_YOUR ASSIGNMENT_
Reproduce the lines of the listing exactly, beginning at the top, until the line with "36.11 cm⁻¹ | - |" has been reproduced too.

_MATERIAL SUPPLIED_
BEGIN

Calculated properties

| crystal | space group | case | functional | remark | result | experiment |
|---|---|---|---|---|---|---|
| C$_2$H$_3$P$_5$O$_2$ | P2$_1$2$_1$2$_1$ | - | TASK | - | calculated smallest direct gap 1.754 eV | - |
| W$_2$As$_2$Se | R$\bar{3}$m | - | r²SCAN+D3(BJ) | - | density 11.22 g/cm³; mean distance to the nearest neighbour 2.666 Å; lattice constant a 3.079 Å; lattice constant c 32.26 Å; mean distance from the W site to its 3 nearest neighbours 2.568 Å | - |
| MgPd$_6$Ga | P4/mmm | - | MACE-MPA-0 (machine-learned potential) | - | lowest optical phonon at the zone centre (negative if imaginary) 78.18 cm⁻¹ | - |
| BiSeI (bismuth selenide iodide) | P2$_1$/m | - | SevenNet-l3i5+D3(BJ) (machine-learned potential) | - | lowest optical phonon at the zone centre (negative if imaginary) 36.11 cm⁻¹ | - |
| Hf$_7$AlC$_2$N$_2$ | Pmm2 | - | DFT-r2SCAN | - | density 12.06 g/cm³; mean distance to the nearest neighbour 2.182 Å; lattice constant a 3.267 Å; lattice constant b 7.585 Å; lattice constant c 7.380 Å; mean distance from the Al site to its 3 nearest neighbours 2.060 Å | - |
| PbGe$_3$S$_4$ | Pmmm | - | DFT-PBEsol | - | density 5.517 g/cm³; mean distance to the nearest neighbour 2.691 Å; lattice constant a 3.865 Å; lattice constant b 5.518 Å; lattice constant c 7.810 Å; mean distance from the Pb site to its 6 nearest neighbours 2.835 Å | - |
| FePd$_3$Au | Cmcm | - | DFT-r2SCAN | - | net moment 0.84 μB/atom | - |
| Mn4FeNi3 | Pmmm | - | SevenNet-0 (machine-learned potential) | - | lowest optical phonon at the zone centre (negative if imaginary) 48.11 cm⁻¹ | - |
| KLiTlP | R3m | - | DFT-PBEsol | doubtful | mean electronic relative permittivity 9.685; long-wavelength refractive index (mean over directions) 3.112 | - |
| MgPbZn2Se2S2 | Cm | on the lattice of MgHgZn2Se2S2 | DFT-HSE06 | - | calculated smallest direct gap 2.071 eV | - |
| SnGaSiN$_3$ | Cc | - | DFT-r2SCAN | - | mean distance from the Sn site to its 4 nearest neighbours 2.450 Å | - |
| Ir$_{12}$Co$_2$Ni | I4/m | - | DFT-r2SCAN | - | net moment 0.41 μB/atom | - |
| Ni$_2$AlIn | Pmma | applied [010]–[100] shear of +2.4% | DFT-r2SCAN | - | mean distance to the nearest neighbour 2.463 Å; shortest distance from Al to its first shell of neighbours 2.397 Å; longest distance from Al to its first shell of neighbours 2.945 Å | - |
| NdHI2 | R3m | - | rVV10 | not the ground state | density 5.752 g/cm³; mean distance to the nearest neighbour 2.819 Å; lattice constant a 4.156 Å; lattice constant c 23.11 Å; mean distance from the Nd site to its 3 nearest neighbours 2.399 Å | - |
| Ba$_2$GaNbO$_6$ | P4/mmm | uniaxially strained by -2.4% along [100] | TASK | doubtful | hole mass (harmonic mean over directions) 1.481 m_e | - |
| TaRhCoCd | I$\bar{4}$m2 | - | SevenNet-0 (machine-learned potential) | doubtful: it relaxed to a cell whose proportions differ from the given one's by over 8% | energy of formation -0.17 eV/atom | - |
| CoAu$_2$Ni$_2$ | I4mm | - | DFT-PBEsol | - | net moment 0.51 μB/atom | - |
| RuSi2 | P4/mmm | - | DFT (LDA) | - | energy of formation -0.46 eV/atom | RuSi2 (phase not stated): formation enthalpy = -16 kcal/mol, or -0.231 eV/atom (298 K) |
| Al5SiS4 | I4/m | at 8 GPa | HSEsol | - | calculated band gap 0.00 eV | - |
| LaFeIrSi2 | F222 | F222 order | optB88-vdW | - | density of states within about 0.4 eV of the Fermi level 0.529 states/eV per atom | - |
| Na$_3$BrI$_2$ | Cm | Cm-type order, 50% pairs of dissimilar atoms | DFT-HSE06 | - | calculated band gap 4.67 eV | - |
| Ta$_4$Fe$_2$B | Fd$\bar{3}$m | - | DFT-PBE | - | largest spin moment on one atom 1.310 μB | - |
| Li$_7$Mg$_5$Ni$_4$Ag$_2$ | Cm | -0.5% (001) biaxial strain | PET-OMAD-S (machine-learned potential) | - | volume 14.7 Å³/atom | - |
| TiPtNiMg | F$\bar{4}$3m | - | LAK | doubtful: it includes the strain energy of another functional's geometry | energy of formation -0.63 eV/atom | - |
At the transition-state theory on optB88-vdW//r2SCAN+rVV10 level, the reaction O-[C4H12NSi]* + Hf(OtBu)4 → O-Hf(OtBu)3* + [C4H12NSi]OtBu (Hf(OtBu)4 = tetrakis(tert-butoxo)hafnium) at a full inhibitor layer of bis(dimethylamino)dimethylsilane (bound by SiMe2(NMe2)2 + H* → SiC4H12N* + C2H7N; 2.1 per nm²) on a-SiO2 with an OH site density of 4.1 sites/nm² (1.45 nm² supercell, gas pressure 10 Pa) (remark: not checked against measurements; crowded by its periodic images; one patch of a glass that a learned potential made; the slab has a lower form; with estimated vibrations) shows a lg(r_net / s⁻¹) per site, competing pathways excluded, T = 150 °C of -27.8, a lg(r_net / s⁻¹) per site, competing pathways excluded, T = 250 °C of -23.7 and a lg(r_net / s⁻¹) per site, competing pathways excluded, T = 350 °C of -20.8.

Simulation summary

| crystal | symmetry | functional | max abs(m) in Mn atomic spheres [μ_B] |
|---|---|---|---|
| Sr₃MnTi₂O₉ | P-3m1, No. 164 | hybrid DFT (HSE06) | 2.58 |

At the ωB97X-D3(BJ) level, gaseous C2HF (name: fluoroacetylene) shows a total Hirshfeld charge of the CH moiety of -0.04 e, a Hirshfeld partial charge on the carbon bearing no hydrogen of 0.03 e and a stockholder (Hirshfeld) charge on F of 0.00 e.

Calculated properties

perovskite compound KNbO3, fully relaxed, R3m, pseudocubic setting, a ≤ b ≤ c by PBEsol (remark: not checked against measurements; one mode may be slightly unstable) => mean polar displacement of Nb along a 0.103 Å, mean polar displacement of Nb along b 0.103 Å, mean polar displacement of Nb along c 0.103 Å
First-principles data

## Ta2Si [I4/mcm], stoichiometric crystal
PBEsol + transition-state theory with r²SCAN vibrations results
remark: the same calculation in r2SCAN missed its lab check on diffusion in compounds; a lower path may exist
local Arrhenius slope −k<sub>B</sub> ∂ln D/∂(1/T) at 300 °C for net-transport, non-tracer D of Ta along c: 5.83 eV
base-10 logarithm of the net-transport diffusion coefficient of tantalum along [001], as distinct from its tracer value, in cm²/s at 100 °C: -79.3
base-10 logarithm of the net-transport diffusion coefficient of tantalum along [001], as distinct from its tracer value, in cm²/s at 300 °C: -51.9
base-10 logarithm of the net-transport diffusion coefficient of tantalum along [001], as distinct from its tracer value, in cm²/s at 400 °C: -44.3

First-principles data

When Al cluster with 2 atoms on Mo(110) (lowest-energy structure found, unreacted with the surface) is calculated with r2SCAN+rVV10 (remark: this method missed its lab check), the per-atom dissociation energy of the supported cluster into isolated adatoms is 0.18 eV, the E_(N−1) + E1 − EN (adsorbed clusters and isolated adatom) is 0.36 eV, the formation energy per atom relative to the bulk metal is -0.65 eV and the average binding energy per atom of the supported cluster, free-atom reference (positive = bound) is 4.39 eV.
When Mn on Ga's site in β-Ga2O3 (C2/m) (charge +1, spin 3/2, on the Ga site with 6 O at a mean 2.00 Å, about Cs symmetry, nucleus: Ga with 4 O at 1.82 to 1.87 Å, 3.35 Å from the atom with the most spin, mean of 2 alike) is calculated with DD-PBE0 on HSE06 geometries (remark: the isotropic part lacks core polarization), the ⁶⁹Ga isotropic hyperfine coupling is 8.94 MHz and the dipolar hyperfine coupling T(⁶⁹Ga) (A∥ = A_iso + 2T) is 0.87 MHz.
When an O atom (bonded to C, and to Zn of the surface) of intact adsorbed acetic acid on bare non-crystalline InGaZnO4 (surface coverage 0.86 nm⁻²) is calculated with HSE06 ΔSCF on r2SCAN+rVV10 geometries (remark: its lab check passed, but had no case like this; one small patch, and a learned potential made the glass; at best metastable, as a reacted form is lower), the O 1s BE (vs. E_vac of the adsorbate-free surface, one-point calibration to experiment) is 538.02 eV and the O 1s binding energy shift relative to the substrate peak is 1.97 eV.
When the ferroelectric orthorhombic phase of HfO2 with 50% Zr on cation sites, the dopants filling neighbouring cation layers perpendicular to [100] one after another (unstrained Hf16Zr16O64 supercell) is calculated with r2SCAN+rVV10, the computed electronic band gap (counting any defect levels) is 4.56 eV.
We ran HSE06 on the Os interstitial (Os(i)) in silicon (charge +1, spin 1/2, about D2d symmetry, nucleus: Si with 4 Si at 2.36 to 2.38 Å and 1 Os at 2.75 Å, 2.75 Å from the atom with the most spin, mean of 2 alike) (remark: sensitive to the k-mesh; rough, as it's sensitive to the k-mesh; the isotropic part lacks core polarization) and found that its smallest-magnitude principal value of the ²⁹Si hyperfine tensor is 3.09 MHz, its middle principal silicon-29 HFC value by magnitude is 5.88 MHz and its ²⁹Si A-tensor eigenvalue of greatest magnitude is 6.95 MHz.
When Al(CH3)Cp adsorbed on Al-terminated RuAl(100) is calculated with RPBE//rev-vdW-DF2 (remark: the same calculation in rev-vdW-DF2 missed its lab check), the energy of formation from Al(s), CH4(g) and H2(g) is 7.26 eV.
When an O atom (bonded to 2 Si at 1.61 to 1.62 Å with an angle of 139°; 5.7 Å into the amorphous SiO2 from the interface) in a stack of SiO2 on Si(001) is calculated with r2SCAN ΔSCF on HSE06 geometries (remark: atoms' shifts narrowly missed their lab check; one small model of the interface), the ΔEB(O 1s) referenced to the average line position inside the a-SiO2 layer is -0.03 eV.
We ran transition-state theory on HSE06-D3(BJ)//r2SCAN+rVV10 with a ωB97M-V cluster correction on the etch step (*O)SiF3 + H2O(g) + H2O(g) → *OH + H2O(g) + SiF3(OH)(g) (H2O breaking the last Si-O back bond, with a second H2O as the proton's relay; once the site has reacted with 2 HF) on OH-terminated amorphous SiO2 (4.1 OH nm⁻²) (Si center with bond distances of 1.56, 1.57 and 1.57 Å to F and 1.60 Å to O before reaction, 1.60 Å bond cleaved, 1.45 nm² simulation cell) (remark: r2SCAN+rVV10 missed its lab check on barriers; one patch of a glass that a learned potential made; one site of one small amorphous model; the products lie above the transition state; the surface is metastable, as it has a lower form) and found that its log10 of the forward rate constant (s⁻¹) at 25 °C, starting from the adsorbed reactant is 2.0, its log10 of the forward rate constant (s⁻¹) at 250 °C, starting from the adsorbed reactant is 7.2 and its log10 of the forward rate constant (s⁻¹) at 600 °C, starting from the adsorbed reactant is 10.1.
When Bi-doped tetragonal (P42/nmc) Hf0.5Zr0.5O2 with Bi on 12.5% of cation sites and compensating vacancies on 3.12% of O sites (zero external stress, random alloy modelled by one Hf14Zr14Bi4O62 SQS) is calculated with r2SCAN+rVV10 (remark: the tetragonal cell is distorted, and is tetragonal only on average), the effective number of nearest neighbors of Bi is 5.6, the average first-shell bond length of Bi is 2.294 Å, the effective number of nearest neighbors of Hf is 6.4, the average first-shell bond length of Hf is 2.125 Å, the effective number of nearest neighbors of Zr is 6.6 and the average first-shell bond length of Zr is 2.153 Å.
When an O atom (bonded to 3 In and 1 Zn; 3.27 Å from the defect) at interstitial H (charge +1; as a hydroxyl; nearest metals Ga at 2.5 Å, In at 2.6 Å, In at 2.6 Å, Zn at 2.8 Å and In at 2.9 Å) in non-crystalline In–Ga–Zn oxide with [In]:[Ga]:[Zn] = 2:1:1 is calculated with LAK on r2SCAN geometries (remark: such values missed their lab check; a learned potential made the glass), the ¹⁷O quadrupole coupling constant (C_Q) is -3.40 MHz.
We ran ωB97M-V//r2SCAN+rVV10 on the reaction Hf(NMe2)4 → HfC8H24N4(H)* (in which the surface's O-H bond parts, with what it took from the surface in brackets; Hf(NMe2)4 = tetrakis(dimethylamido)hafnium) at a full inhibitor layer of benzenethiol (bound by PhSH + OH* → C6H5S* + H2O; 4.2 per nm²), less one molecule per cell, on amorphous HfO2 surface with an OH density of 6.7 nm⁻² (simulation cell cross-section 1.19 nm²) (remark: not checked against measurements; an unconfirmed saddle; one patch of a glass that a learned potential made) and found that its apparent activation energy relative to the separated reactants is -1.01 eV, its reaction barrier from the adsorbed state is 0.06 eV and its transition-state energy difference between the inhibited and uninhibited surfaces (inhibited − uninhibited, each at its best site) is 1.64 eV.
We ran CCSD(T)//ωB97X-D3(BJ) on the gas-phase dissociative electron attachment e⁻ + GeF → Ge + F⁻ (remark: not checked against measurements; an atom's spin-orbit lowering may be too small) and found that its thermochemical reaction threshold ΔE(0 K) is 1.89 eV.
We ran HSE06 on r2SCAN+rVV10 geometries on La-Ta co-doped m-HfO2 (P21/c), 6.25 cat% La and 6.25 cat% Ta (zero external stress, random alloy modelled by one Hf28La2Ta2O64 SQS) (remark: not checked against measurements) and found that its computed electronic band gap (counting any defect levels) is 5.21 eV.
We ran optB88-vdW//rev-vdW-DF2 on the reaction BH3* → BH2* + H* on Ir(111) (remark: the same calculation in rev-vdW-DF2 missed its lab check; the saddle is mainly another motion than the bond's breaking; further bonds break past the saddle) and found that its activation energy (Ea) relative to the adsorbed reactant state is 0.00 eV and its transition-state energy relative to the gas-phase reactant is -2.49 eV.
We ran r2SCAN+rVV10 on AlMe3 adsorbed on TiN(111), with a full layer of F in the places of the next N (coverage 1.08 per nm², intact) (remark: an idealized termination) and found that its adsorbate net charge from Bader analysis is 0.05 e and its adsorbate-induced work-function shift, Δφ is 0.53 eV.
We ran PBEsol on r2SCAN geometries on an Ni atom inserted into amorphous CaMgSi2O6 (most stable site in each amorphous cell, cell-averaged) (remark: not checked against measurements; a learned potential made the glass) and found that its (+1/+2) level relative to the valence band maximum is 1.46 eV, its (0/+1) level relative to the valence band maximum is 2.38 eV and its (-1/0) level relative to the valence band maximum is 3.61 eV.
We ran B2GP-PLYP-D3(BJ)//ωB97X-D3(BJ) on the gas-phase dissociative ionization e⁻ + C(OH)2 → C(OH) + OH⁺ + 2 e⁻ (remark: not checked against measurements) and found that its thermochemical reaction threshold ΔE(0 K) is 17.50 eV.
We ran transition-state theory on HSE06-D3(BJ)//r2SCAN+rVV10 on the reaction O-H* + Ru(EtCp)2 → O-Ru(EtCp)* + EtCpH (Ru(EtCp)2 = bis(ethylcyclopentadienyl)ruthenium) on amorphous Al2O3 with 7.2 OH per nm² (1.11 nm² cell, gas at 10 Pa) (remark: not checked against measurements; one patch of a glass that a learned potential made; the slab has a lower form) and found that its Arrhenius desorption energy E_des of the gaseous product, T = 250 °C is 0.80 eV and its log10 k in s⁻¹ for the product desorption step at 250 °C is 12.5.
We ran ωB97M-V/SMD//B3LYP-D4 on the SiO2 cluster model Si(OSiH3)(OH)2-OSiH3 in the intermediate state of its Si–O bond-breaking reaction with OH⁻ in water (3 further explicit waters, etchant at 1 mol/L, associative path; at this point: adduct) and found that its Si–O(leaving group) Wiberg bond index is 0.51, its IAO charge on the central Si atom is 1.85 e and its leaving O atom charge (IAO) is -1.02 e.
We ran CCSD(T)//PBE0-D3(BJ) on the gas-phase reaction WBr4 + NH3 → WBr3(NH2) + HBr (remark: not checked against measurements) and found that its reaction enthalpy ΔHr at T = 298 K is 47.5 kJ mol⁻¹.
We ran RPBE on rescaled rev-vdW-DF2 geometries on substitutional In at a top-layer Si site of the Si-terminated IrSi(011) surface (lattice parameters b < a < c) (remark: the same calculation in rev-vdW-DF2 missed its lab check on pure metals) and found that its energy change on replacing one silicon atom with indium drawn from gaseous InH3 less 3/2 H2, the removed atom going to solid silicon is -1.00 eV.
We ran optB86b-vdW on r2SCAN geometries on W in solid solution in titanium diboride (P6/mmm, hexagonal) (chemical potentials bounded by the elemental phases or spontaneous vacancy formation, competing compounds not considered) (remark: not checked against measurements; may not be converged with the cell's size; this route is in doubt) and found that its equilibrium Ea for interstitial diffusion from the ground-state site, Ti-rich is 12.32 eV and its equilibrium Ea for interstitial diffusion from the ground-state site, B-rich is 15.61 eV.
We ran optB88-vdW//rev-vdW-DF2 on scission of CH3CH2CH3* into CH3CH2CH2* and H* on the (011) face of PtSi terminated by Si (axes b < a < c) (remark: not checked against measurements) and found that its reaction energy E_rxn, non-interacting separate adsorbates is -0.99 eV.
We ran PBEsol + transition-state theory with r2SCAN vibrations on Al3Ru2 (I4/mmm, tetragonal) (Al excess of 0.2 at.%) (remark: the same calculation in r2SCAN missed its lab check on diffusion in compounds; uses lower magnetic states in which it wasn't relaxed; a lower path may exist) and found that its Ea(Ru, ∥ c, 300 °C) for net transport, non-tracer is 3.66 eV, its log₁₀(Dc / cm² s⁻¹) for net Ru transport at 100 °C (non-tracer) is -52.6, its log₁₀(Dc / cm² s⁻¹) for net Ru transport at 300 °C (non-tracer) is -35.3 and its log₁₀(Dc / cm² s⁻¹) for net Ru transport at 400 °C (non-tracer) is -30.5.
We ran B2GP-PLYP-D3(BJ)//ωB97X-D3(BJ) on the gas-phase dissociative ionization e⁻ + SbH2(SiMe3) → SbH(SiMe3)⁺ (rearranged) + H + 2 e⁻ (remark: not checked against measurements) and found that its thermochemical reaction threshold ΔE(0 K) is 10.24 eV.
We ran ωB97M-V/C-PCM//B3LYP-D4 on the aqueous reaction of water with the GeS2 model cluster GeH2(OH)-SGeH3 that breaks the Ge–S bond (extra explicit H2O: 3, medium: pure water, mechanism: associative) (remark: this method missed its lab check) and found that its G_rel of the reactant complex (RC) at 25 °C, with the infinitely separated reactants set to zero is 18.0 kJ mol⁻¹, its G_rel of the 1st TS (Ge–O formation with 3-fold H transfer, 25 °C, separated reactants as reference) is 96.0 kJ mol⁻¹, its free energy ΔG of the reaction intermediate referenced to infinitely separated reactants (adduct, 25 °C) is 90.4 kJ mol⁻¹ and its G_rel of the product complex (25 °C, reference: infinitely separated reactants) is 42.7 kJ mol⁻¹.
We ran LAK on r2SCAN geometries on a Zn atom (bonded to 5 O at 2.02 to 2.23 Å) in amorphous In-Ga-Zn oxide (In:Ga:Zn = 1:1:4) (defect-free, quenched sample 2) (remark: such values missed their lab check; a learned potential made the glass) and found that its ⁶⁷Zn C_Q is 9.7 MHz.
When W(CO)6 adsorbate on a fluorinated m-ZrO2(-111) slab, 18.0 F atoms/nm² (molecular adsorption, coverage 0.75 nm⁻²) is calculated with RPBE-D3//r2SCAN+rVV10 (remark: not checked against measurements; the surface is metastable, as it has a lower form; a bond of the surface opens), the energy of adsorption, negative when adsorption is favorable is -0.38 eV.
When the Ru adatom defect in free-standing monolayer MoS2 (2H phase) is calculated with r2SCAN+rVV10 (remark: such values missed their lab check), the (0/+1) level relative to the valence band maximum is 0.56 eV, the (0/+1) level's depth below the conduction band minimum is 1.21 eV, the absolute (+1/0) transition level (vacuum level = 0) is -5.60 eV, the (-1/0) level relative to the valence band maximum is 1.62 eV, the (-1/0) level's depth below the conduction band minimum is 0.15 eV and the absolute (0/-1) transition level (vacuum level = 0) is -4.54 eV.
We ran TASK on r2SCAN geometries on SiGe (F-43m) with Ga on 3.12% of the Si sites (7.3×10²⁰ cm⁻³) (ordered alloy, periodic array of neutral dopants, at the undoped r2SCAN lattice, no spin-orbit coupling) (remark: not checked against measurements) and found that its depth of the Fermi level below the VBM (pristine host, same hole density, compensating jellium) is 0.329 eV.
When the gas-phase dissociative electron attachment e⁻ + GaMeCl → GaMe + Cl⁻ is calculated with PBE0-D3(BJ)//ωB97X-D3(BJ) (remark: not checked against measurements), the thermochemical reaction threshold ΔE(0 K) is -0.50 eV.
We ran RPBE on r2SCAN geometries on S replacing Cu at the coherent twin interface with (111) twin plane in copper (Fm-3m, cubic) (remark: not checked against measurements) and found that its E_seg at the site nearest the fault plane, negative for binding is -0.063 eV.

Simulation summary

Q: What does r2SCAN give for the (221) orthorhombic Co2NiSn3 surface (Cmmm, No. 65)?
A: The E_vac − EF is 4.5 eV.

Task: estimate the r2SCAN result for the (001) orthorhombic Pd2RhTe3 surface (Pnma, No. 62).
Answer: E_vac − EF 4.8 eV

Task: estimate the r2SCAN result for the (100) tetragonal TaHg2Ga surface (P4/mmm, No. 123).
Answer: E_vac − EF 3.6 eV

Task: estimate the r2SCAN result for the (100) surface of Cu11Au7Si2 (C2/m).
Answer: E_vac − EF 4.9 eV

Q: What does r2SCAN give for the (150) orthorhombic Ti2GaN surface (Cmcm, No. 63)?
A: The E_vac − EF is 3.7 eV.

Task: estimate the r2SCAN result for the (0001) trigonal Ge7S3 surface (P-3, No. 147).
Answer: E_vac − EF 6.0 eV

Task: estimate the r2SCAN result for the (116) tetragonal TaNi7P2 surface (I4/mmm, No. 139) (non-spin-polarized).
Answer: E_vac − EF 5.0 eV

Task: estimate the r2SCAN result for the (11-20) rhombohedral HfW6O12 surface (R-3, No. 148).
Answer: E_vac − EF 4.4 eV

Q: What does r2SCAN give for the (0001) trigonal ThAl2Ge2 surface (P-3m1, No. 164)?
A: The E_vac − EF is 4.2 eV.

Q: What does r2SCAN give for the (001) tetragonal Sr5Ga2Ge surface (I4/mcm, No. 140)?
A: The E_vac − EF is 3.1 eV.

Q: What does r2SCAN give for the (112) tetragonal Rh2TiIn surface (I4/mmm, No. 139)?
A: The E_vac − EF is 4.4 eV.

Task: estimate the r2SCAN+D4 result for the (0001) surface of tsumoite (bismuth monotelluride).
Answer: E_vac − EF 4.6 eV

END

_FINAL ANSWER_
Calculated properties

| crystal | space group | case | functional | remark | result | experiment |
|---|---|---|---|---|---|---|
| C$_2$H$_3$P$_5$O$_2$ | P2$_1$2$_1$2$_1$ | - | TASK | - | calculated smallest direct gap 1.754 eV | - |
| W$_2$As$_2$Se | R$\bar{3}$m | - | r²SCAN+D3(BJ) | - | density 11.22 g/cm³; mean distance to the nearest neighbour 2.666 Å; lattice constant a 3.079 Å; lattice constant c 32.26 Å; mean distance from the W site to its 3 nearest neighbours 2.568 Å | - |
| MgPd$_6$Ga | P4/mmm | - | MACE-MPA-0 (machine-learned potential) | - | lowest optical phonon at the zone centre (negative if imaginary) 78.18 cm⁻¹ | - |
| BiSeI (bismuth selenide iodide) | P2$_1$/m | - | SevenNet-l3i5+D3(BJ) (machine-learned potential) | - | lowest optical phonon at the zone centre (negative if imaginary) 36.11 cm⁻¹ | - |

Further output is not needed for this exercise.